■ Exercise description: Within the material below, transcribe exactly the lines from the one holding "SnOBr2 (#12) |" through the one holding "BAs:Be ([Be] = 10^18.78", keeping both ends and skipping the rest.

BEGIN Data supplied

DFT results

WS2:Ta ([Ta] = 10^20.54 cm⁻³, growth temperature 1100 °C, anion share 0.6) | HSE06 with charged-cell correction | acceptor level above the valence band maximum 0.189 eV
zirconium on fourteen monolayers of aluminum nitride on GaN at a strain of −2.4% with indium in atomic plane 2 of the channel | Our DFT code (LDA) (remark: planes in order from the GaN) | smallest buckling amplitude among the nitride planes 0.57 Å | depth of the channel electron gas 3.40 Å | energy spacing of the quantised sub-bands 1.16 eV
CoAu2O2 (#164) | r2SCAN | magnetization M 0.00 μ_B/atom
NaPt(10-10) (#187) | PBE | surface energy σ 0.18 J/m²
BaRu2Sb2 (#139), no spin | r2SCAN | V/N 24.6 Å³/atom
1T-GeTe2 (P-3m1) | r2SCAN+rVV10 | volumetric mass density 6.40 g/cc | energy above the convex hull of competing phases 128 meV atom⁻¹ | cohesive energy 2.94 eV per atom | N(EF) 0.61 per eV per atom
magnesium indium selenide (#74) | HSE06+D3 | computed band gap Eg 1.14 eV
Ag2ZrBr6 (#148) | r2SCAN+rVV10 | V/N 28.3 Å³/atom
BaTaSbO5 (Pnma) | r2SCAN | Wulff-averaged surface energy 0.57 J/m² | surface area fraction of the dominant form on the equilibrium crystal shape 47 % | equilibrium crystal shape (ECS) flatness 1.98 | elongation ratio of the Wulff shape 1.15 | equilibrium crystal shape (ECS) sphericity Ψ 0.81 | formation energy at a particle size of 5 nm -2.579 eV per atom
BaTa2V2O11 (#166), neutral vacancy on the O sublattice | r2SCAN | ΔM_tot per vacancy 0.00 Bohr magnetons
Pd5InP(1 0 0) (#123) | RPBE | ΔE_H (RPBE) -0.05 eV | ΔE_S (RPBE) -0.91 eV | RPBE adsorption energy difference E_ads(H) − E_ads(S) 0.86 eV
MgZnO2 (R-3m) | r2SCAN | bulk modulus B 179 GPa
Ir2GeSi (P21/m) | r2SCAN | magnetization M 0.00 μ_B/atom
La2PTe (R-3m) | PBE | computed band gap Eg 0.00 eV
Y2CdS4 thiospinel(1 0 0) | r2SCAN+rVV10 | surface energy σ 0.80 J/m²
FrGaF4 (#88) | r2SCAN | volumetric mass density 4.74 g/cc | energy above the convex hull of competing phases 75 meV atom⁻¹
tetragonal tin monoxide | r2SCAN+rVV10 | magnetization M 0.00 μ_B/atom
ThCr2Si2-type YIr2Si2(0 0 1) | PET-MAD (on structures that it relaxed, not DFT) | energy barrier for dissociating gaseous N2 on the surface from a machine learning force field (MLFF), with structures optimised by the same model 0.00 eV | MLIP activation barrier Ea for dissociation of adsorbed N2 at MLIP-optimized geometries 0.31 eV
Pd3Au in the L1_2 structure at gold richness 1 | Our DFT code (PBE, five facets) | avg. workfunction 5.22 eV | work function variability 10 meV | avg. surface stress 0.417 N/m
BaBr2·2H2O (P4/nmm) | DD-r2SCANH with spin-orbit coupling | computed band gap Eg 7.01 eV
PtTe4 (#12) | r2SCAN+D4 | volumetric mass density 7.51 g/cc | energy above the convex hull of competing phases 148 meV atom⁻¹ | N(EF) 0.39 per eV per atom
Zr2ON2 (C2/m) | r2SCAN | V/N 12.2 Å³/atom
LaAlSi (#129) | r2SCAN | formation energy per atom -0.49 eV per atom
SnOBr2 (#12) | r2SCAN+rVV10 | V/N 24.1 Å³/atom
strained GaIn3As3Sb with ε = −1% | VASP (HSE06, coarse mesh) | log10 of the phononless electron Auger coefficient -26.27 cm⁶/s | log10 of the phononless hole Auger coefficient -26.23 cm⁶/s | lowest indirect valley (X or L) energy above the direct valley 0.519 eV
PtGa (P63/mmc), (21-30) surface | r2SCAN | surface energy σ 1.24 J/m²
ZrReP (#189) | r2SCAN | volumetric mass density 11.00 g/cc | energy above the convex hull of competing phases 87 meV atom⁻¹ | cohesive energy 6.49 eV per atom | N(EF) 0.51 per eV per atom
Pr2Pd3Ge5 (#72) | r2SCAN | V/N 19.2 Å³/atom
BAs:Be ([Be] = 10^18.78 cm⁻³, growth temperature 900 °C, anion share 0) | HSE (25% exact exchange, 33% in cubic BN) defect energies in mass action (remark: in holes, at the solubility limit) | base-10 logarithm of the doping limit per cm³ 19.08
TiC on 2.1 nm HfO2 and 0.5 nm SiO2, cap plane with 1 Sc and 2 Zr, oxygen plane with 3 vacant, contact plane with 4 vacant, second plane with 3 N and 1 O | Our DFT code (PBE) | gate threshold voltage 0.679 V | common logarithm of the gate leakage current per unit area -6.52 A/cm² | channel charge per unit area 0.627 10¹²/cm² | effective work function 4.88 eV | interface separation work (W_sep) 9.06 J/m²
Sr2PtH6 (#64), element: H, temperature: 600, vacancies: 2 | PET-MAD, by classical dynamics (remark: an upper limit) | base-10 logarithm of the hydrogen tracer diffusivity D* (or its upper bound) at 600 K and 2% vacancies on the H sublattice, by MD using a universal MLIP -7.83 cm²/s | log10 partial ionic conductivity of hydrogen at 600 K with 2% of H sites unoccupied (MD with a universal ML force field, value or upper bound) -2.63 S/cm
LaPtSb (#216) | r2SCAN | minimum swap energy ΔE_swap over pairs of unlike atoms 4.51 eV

END Data supplied
BEGIN Data supplied

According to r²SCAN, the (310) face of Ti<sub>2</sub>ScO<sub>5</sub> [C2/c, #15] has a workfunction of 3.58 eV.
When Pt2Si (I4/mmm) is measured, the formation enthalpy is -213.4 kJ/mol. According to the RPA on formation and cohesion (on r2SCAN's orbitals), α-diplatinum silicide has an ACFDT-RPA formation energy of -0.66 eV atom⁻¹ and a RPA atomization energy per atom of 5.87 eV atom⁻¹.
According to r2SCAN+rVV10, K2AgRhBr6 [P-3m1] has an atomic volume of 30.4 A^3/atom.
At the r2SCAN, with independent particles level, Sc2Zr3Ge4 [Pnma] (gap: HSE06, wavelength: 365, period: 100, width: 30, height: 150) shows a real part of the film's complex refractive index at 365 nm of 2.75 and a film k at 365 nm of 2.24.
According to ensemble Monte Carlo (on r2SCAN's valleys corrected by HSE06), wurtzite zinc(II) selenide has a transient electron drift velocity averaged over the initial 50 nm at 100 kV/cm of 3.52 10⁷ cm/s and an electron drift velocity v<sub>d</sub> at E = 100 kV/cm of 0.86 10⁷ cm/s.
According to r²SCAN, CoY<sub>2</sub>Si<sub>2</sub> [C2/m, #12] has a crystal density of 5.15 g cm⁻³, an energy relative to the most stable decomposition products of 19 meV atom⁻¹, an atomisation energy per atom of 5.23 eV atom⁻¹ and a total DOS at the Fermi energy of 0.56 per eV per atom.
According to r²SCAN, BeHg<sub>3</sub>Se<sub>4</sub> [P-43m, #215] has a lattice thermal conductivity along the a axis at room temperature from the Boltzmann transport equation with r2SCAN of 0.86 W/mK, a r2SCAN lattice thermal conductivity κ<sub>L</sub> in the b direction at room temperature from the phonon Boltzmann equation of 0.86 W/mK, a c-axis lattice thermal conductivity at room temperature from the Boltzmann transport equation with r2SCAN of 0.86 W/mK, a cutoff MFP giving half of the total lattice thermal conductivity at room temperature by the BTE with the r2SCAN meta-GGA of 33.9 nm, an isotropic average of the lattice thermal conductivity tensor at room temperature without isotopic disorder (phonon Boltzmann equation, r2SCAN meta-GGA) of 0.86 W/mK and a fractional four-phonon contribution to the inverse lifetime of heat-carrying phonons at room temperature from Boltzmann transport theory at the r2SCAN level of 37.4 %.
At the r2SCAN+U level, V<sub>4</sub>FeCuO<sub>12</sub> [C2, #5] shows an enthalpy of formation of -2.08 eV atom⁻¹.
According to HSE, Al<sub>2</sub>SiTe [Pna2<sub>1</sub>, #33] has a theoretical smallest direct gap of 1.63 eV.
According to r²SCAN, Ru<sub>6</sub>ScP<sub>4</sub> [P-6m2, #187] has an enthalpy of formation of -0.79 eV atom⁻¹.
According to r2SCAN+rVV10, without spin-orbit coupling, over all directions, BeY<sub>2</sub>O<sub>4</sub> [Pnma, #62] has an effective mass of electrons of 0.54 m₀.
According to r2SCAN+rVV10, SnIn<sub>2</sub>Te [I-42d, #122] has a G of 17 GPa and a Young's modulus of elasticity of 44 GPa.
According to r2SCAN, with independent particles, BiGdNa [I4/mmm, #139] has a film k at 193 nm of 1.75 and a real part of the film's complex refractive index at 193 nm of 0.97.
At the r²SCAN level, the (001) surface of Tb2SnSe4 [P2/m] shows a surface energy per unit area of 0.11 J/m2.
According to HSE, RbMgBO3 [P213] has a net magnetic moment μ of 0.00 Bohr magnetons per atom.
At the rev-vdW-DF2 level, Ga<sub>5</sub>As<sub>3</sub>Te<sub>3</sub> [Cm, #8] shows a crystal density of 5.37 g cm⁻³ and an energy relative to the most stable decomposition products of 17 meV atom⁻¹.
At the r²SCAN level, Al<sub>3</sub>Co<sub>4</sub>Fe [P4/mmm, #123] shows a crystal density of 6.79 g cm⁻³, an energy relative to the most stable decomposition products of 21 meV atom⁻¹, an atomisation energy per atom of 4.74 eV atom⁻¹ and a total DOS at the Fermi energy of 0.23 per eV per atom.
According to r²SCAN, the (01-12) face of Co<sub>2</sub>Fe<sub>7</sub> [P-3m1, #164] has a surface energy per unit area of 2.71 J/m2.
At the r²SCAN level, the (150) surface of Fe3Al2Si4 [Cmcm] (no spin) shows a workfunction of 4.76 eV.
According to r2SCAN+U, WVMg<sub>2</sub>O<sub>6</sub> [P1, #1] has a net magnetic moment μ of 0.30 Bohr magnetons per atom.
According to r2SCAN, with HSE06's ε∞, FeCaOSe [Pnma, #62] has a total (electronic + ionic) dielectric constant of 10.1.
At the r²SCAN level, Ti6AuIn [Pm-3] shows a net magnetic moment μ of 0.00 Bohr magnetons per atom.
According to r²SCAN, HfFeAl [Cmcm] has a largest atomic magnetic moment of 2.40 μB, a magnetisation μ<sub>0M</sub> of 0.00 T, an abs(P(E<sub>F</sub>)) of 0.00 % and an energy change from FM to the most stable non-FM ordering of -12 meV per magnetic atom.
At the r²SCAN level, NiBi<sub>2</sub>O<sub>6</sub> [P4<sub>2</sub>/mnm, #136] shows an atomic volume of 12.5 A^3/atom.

END Data supplied

■ Answer section:
SnOBr2 (#12) | r2SCAN+rVV10 | V/N 24.1 Å³/atom
strained GaIn3As3Sb with ε = −1% | VASP (HSE06, coarse mesh) | log10 of the phononless electron Auger coefficient -26.27 cm⁶/s | log10 of the phononless hole Auger coefficient -26.23 cm⁶/s | lowest indirect valley (X or L) energy above the direct valley 0.519 eV
PtGa (P63/mmc), (21-30) surface | r2SCAN | surface energy σ 1.24 J/m²
ZrReP (#189) | r2SCAN | volumetric mass density 11.00 g/cc | energy above the convex hull of competing phases 87 meV atom⁻¹ | cohesive energy 6.49 eV per atom | N(EF) 0.51 per eV per atom
Pr2Pd3Ge5 (#72) | r2SCAN | V/N 19.2 Å³/atom
BAs:Be ([Be] = 10^18.78 cm⁻³, growth temperature 900 °C, anion share 0) | HSE (25% exact exchange, 33% in cubic BN) defect energies in mass action (remark: in holes, at the solubility limit) | base-10 logarithm of the doping limit per cm³ 19.08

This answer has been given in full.